#### Your task:
The range to reproduce runs from the line containing "Si 5.025 6.888 10.968" through the last line of the listing below; give exactly those lines and no others.

#### Supplied material:
Relaxed surfaces of ScRuSi (Pnma)

Miller indices refer to the conventional cell with roughly a = 6.7 Å, b = 4.2 Å, c = 6.9 Å. A slab's termination, or an adsorbate's site, needn't be the most stable one. Unless it was free, the lattice is the bulk crystal's, which may come from another functional.

A (101) slab (12 Ru, 12 Sc and 12 Si atoms), relaxed in r2SCAN:
36
Lattice="4.1572 0 0 0 9.5999 0 0 0 27.5671" pbc="T T F"
Si 3.118 2.03 7.516
Sc 3.118 8.899 7.626
Sc 1.039 4.167 7.657
Ru 1.039 6.973 8.073
Ru 1.039 1.479 8.43
Si 3.118 5.891 8.494
Ru 3.118 3.594 9.302
Si 1.039 8.889 9.52
Ru 3.118 7.789 10.05
Si 1.039 2.854 10.441
Sc 3.118 0.961 10.503
Sc 1.039 5.821 10.505
Sc 3.118 3.815 12.223
Si 3.118 6.714 12.279
Sc 1.039 8.716 12.374
Ru 1.039 1.894 12.728
Ru 1.039 6.071 13.31
Si 3.118 0.82 13.354
Si 1.039 3.786 14.213
Ru 3.118 8.136 14.257
Ru 3.118 2.713 14.839
Sc 3.118 5.49 15.193
Sc 1.039 0.792 15.344
Si 1.039 7.493 15.288
Si 3.118 1.753 17.126
Sc 1.039 3.645 17.064
Sc 3.118 8.385 17.062
Ru 1.039 6.418 17.517
Si 3.118 5.317 18.047
Ru 1.039 1.013 18.265
Ru 3.118 3.127 19.138
Si 1.039 8.316 19.073
Ru 3.118 7.233 19.494
Sc 3.118 0.44 19.91
Sc 1.039 5.307 19.941
Si 1.039 2.577 20.051

A (102) slab (16 Ru, 16 Sc and 16 Si atoms), relaxed in r2SCAN with the first 18 atoms held:
48
Lattice="4.1572 0 0 0 14.9941 0 0 0 27.8113" pbc="T T F"
Si 3.118 12.55 11.607
Sc 3.118 6.451 11.738
Ru 3.118 3.677 12.236
Sc 3.118 9.8 12.504
Ru 1.039 12.276 12.809
Ru 3.118 14.516 13.018
Sc 1.039 1.997 13.322
Ru 1.039 8.12 13.591
Sc 1.039 5.347 14.089
Si 1.039 14.241 14.22
Si 1.039 10.403 14.392
Si 3.118 7.292 14.505
Si 3.118 3.454 14.677
Sc 3.118 12.349 14.809
Ru 3.118 9.576 15.306
Sc 3.118 0.705 15.575
Ru 1.039 3.18 15.88
Ru 3.118 5.42 16.088
Ru 1.039 11.466 7.627
Sc 1.039 8.703 8.136
Si 3.118 10.55 8.343
Si 1.039 13.668 8.434
Si 3.118 6.55 8.655
Sc 3.118 0.593 8.866
Ru 3.118 12.865 9.148
Sc 3.118 3.941 9.552
Ru 1.039 6.368 9.682
Ru 3.118 8.619 9.852
Sc 1.039 11.108 10.223
Ru 1.039 2.173 10.51
Sc 1.039 14.462 11.101
Si 1.039 8.288 11.152
Si 1.039 4.513 11.309
Si 3.118 1.408 11.482
Sc 1.039 7.958 16.378
Ru 1.039 13.951 16.679
Sc 1.039 11.157 17.148
Si 1.039 5.246 17.269
Si 1.039 1.293 17.459
Si 3.118 13.104 17.563
Sc 3.118 3.204 17.702
Si 3.118 9.416 17.738
Ru 3.118 0.408 18.237
Sc 3.118 6.777 18.518
Ru 1.039 9.088 18.853
Ru 3.118 11.325 19.22
Sc 1.039 13.701 19.335
Si 1.039 11.065 20.186

A (201) slab (16 Ru, 16 Sc and 16 Si atoms), relaxed in r2SCAN:
48
Lattice="4.1572 0 0 0 15.3611 0 0 0 26.1371" pbc="T T F"
Si 3.118 12.796 7.6
Ru 1.039 13.893 7.587
Sc 3.118 0.458 7.747
Ru 3.118 10.425 8.016
Sc 3.118 7.635 8.3
Si 3.118 3.052 8.577
Si 1.039 9.4 8.592
Ru 1.039 2.274 9.332
Sc 1.039 4.962 9.412
Sc 1.039 12.091 9.499
Si 1.039 15.238 9.525
Ru 3.118 14.047 9.743
Ru 1.039 7.57 10.235
Sc 3.118 9.753 10.543
Si 3.118 6.315 10.717
Ru 3.118 3.906 10.838
Sc 3.118 1.093 11.058
Si 3.118 12.379 11.54
Si 1.039 2.919 11.658
Si 1.039 8.96 12.317
Ru 1.039 11.425 12.3
Sc 1.039 14.213 12.268
Sc 1.039 5.78 12.57
Ru 3.118 7.759 12.584
Ru 1.039 1.361 13.553
Sc 3.118 3.34 13.567
Si 3.118 0.16 13.82
Ru 3.118 13.056 13.837
Sc 3.118 10.268 13.869
Si 3.118 6.201 14.479
Si 1.039 12.102 14.597
Sc 1.039 8.027 15.079
Ru 1.039 5.214 15.299
Si 1.039 2.805 15.42
Sc 1.039 14.728 15.594
Ru 3.118 1.55 15.902
Ru 1.039 10.434 16.394
Si 3.118 9.243 16.612
Sc 3.118 12.39 16.638
Sc 3.118 4.158 16.725
Ru 3.118 6.846 16.805
Si 3.118 15.081 17.545
Si 1.039 6.068 17.56
Sc 1.039 1.485 17.837
Ru 1.039 14.056 18.121
Sc 1.039 8.662 18.39
Si 1.039 11.685 18.537
Ru 3.118 10.588 18.55

A (112) slab (20 Ru, 20 Sc and 20 Si atoms), relaxed in r2SCAN:
60
Lattice="7.8425 0 0 -3.4351 9.8813 0 0 0 26.1826" pbc="T T F"
Ru 0.78 0.174 7.609
Si -1.21 5.411 7.637
Si 3.8 8.178 7.771
Sc 0.992 7.05 7.949
Sc 2.741 2.208 7.985
Ru 5.829 3.247 8.217
Ru 0.792 4.283 8.312
Sc 5.608 0.402 8.522
Sc 3.979 5.261 8.529
Si -0.626 9.394 8.611
Ru -1.984 7.404 8.702
Si 0.005 2.083 8.76
Ru 2.936 7.502 9.85
Si 4.452 2.951 10.112
Si 1.598 5.511 10.185
Sc -1.093 4.616 10.325
Sc -2.893 9.649 10.251
Ru 3.623 0.746 10.561
Ru 6.475 1.782 10.742
Sc -0.098 7.787 10.914
Sc 1.725 2.785 11.011
Si 5.025 6.888 10.968
Si 2.218 9.443 11.213
Ru 3.643 4.919 11.288
Ru 0.771 5.007 12.388
Si 2.24 0.408 12.525
Si -0.603 3.044 12.693
Sc 2.71 7.109 12.745
Sc 4.526 2.097 12.866
Ru -2.06 8.09 12.997
Ru 0.828 9.157 13.186
Sc 5.52 5.269 13.316
Sc 7.336 0.257 13.437
Si 2.807 4.322 13.49
Si -0.036 6.958 13.658
Ru 1.432 2.359 13.795
Ru 6.403 2.447 14.895
Si 4.394 7.804 14.969
Si 5.021 0.478 15.214
Sc 0.479 4.582 15.171
Sc -1.134 9.461 15.268
Ru 3.571 5.584 15.44
Ru -1.419 6.62 15.622
Sc 3.297 2.75 15.858
Sc 1.662 7.598 15.931
Si 0.606 1.855 15.997
Si 5.594 4.415 16.07
Ru 3.675 9.745 16.332
Si 2.199 5.284 17.422
Ru 0.753 9.844 17.481
Si -0.606 7.854 17.571
Sc 6.067 2.105 17.654
Sc 4.438 6.964 17.661
Ru 1.412 3.084 17.87
Ru 4.217 4.12 17.965
Sc 1.212 0.316 18.233
Sc -0.538 5.159 18.197
Si 2.811 9.07 18.411
Si 3.414 1.956 18.545
Ru 1.424 7.193 18.574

#### Solution:
Si 5.025 6.888 10.968
Si 2.218 9.443 11.213
Ru 3.643 4.919 11.288
Ru 0.771 5.007 12.388
Si 2.24 0.408 12.525
Si -0.603 3.044 12.693
Sc 2.71 7.109 12.745
Sc 4.526 2.097 12.866
Ru -2.06 8.09 12.997
Ru 0.828 9.157 13.186
Sc 5.52 5.269 13.316
Sc 7.336 0.257 13.437
Si 2.807 4.322 13.49
Si -0.036 6.958 13.658
Ru 1.432 2.359 13.795
Ru 6.403 2.447 14.895
Si 4.394 7.804 14.969
Si 5.021 0.478 15.214
Sc 0.479 4.582 15.171
Sc -1.134 9.461 15.268
Ru 3.571 5.584 15.44
Ru -1.419 6.62 15.622
Sc 3.297 2.75 15.858
Sc 1.662 7.598 15.931
Si 0.606 1.855 15.997
Si 5.594 4.415 16.07
Ru 3.675 9.745 16.332
Si 2.199 5.284 17.422
Ru 0.753 9.844 17.481
Si -0.606 7.854 17.571
Sc 6.067 2.105 17.654
Sc 4.438 6.964 17.661
Ru 1.412 3.084 17.87
Ru 4.217 4.12 17.965
Sc 1.212 0.316 18.233
Sc -0.538 5.159 18.197
Si 2.811 9.07 18.411
Si 3.414 1.956 18.545
Ru 1.424 7.193 18.574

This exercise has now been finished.